■ **Brief**
Transcribe all of the data, leaving nothing out and changing nothing.

--- Data listing ---

A neutral Sb antisite on the Se site (site 1 of 2) in Ge3Sb2Se2Te4 (space group No. 8) (33-atom cell, chemical potentials of the pure elements) was studied in r2SCAN+rVV10, where its formation energy E_f equals 0.6 eV.
A neutral Pd vacancy in Zr3PdZn2 (space group P4/mmm) (24-atom cell, from the pure elements) was studied in MACE-MPA-0 (machine-learned potential), where its formation energy E_f equals 2.4 eV.
A neutral Ge-site vacancy (site 13 of 14) in SnGe14C (space group No. 156) (48-atom cell, chemical potentials of the pure elements) was studied in PET-OMAD-S (machine-learned potential), where its formation energy E_f equals 1.0 eV.
A neutral W antisite on the Te site in ordered WSe1.5Te0.5 (space group No. 187) (48-atom cell, chemical potentials of the pure elements) was studied in HSE06 hybrid DFT (remark: doubtful: it includes the strain energy of another functional's geometry), where its formation energy E_f equals 4.9 eV.
The neutral S self-interstitial in BaCaZnS3 (space group No. 63) (36-atom cell, chemical potentials of the pure elements) was studied in r2SCAN+D3(BJ)-ATM, where its formation energy E_f equals 1.3 eV.
Within PET-OMat-S (machine-learned potential), a neutral Pb interstitial in PbSn4Te5 (space group C2/m) (30-atom cell, from the pure elements) is found to have a formation energy E_f of 1.5 eV.
Neutral O in an interstitial position in Ru3Te8 (space group No. 148) (ruthenium-rich, 33 atoms/cell) was studied in HSE06 hybrid DFT (remark: doubtful: it includes the strain energy of another functional's geometry), where its formation energy E_f equals -0.7 eV.
Within HSE06 hybrid DFT, a neutral I-site vacancy in Ba4Se2IBr (space group No. 10) (32-atom cell, chemical potentials of the pure elements) (remark: doubtful: it includes the strain energy of another functional's geometry) is found to have a formation energy E_f of 3.3 eV.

{"formula": "AlAs2In3Sb2", "sg": "P3m1, no. 156", "case": "-2% uniaxial strain parallel to [0001]", "xc": "HSE06", "computed band gap [eV]": 0.00}
{"formula": "C4PtSi4Sn", "sg": "P3m1, no. 156", "case": "(11-20) in-plane biaxial strain of +1.5%", "xc": "PBEsol", "computed band gap [eV]": 0.00}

DFT results

reaction Ta(HF)N* → TaN* + HF* on N-terminated ε-TaN(10-11) | r2SCAN+rVV10//rev-vdW-DF2 (remark: the same calculation in rev-vdW-DF2 missed its lab check; a reactant or product has no intact minimum) | activation barrier from the adsorbed reactant 0.43 eV
formation of OH* and an adsorbed hydrogen atom from H₂O* on silicon-terminated C49-type TiSi₂(021) (Miller indices for a < c < b) | optB88-vdW//rev-vdW-DF2 (remark: not checked against measurements) | reaction energy (each species adsorbed separately) -1.37 eV
amorphous In-Ga oxide (In:Ga = 1:2), O atom (neighbours Ga at 1.85 Å (which has 4 O), Ga at 1.88 Å (4 O), In at 2.09 Å (5 O); 2.36 Å from the defect) at interstitial H (charge 0; as H on metal; nearest metals Ga at 2.0 Å, Ga at 2.7 Å, Ga at 2.8 Å, Ga at 3.0 Å and Ga at 3.1 Å) | r2SCAN (remark: a learned potential made the glass; this form is never the stable one in HSE06) | isotropic ¹⁷O hyperfine coupling -39.1 MHz | principal ¹⁷O hyperfine value (smallest in size) -30.2 MHz | principal ¹⁷O hyperfine value (middle in size) -30.8 MHz | principal ¹⁷O hyperfine value (largest in size) -56.4 MHz
wurtzite AlN co-doped with Mg (25% of cation sites) and Mo (8.33% of cation sites), fully relaxed, one Al₃₂Mg₁₂Mo₄N₄₈ SQS, lowest unconstrained polarization switching pathway found for 48 f.u. | r2SCAN+rVV10 | volume per cation site (at the transition state) 22.78 Å³ | c/a ratio (at the transition state) 1.576 | calculated band gap (at the transition state) 0.32 eV
monoclinic HfO₂, point defect Si(O), Wyckoff 4e, neighbour shell 3 × Hf + 1 × O, d_avg = 2.19 Å | DD-RSH-CAM | distance from the Si atom to its nearest neighbour, O (charge 0) 1.76 Å | displacement of the Si atom from the lattice site (charge 0) 1.29 Å | distance from the Si atom to its nearest neighbour, Hf (charge -2) 2.43 Å | displacement of the Si atom from the lattice site (charge -2) 1.29 Å | distance from the Si atom to its nearest neighbour, Hf (charge -3) 2.44 Å | displacement of the Si atom from the lattice site (charge -3) 1.30 Å
gaseous dicarbonyl(cyclopentadienyl)(ethyl)ruthenium (RuCpEt(CO)2), C atom (bonded to O and Ru; one of 2 alike), in the isolated-molecule limit | r2SCAN ΔSCF on r2SCAN+rVV10 geometries (remark: its lab check passed, but lacked some of these elements) | core-level C 1s binding energy (from the vacuum level, calibrated to one measured line) 292.68 eV | core-level C 1s binding-energy shift (relative to C bonded to 4 H in gaseous CH4) 1.84 eV | initial-state part of the C 1s shift (relative to C bonded to 4 H in gaseous CH4) 3.39 eV | final-state (screening) part of the C 1s shift (relative to C bonded to 4 H in gaseous CH4) -1.55 eV
bare (100)-oriented silicon surface with asymmetric dimers in a primitive (2×2) pattern, O atom (bonded to C, and to Si of the surface) of intact adsorbed CO2, 0.85 nm⁻² coverage | HSE06 ΔSCF on r2SCAN+rVV10 geometries | core-level O 1s binding energy (from the vacuum level of the adsorbate-free surface, calibrated to one measured line) 536.43 eV
low quartz (SiO₂), P(Si)–Hᵢ, charge -1, spin 1/2, about C1 symmetry, nucleus: O with 1 Si at 1.59 Å and 1 P at 1.77 Å, 1.77 Å from the atom with the most spin | HSE06 (remark: this charge is never the stable one) | net p spin on the atom (in its PAW sphere) 0.066 electrons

---

■ **Exercise solution**
A neutral Sb antisite on the Se site (site 1 of 2) in Ge3Sb2Se2Te4 (space group No. 8) (33-atom cell, chemical potentials of the pure elements) was studied in r2SCAN+rVV10, where its formation energy E_f equals 0.6 eV.
A neutral Pd vacancy in Zr3PdZn2 (space group P4/mmm) (24-atom cell, from the pure elements) was studied in MACE-MPA-0 (machine-learned potential), where its formation energy E_f equals 2.4 eV.
A neutral Ge-site vacancy (site 13 of 14) in SnGe14C (space group No. 156) (48-atom cell, chemical potentials of the pure elements) was studied in PET-OMAD-S (machine-learned potential), where its formation energy E_f equals 1.0 eV.
A neutral W antisite on the Te site in ordered WSe1.5Te0.5 (space group No. 187) (48-atom cell, chemical potentials of the pure elements) was studied in HSE06 hybrid DFT (remark: doubtful: it includes the strain energy of another functional's geometry), where its formation energy E_f equals 4.9 eV.
The neutral S self-interstitial in BaCaZnS3 (space group No. 63) (36-atom cell, chemical potentials of the pure elements) was studied in r2SCAN+D3(BJ)-ATM, where its formation energy E_f equals 1.3 eV.
Within PET-OMat-S (machine-learned potential), a neutral Pb interstitial in PbSn4Te5 (space group C2/m) (30-atom cell, from the pure elements) is found to have a formation energy E_f of 1.5 eV.
Neutral O in an interstitial position in Ru3Te8 (space group No. 148) (ruthenium-rich, 33 atoms/cell) was studied in HSE06 hybrid DFT (remark: doubtful: it includes the strain energy of another functional's geometry), where its formation energy E_f equals -0.7 eV.
Within HSE06 hybrid DFT, a neutral I-site vacancy in Ba4Se2IBr (space group No. 10) (32-atom cell, chemical potentials of the pure elements) (remark: doubtful: it includes the strain energy of another functional's geometry) is found to have a formation energy E_f of 3.3 eV.

{"formula": "AlAs2In3Sb2", "sg": "P3m1, no. 156", "case": "-2% uniaxial strain parallel to [0001]", "xc": "HSE06", "computed band gap [eV]": 0.00}
{"formula": "C4PtSi4Sn", "sg": "P3m1, no. 156", "case": "(11-20) in-plane biaxial strain of +1.5%", "xc": "PBEsol", "computed band gap [eV]": 0.00}

DFT results

reaction Ta(HF)N* → TaN* + HF* on N-terminated ε-TaN(10-11) | r2SCAN+rVV10//rev-vdW-DF2 (remark: the same calculation in rev-vdW-DF2 missed its lab check; a reactant or product has no intact minimum) | activation barrier from the adsorbed reactant 0.43 eV
formation of OH* and an adsorbed hydrogen atom from H₂O* on silicon-terminated C49-type TiSi₂(021) (Miller indices for a < c < b) | optB88-vdW//rev-vdW-DF2 (remark: not checked against measurements) | reaction energy (each species adsorbed separately) -1.37 eV
amorphous In-Ga oxide (In:Ga = 1:2), O atom (neighbours Ga at 1.85 Å (which has 4 O), Ga at 1.88 Å (4 O), In at 2.09 Å (5 O); 2.36 Å from the defect) at interstitial H (charge 0; as H on metal; nearest metals Ga at 2.0 Å, Ga at 2.7 Å, Ga at 2.8 Å, Ga at 3.0 Å and Ga at 3.1 Å) | r2SCAN (remark: a learned potential made the glass; this form is never the stable one in HSE06) | isotropic ¹⁷O hyperfine coupling -39.1 MHz | principal ¹⁷O hyperfine value (smallest in size) -30.2 MHz | principal ¹⁷O hyperfine value (middle in size) -30.8 MHz | principal ¹⁷O hyperfine value (largest in size) -56.4 MHz
wurtzite AlN co-doped with Mg (25% of cation sites) and Mo (8.33% of cation sites), fully relaxed, one Al₃₂Mg₁₂Mo₄N₄₈ SQS, lowest unconstrained polarization switching pathway found for 48 f.u. | r2SCAN+rVV10 | volume per cation site (at the transition state) 22.78 Å³ | c/a ratio (at the transition state) 1.576 | calculated band gap (at the transition state) 0.32 eV
monoclinic HfO₂, point defect Si(O), Wyckoff 4e, neighbour shell 3 × Hf + 1 × O, d_avg = 2.19 Å | DD-RSH-CAM | distance from the Si atom to its nearest neighbour, O (charge 0) 1.76 Å | displacement of the Si atom from the lattice site (charge 0) 1.29 Å | distance from the Si atom to its nearest neighbour, Hf (charge -2) 2.43 Å | displacement of the Si atom from the lattice site (charge -2) 1.29 Å | distance from the Si atom to its nearest neighbour, Hf (charge -3) 2.44 Å | displacement of the Si atom from the lattice site (charge -3) 1.30 Å
gaseous dicarbonyl(cyclopentadienyl)(ethyl)ruthenium (RuCpEt(CO)2), C atom (bonded to O and Ru; one of 2 alike), in the isolated-molecule limit | r2SCAN ΔSCF on r2SCAN+rVV10 geometries (remark: its lab check passed, but lacked some of these elements) | core-level C 1s binding energy (from the vacuum level, calibrated to one measured line) 292.68 eV | core-level C 1s binding-energy shift (relative to C bonded to 4 H in gaseous CH4) 1.84 eV | initial-state part of the C 1s shift (relative to C bonded to 4 H in gaseous CH4) 3.39 eV | final-state (screening) part of the C 1s shift (relative to C bonded to 4 H in gaseous CH4) -1.55 eV
bare (100)-oriented silicon surface with asymmetric dimers in a primitive (2×2) pattern, O atom (bonded to C, and to Si of the surface) of intact adsorbed CO2, 0.85 nm⁻² coverage | HSE06 ΔSCF on r2SCAN+rVV10 geometries | core-level O 1s binding energy (from the vacuum level of the adsorbate-free surface, calibrated to one measured line) 536.43 eV
low quartz (SiO₂), P(Si)–Hᵢ, charge -1, spin 1/2, about C1 symmetry, nucleus: O with 1 Si at 1.59 Å and 1 P at 1.77 Å, 1.77 Å from the atom with the most spin | HSE06 (remark: this charge is never the stable one) | net p spin on the atom (in its PAW sphere) 0.066 electrons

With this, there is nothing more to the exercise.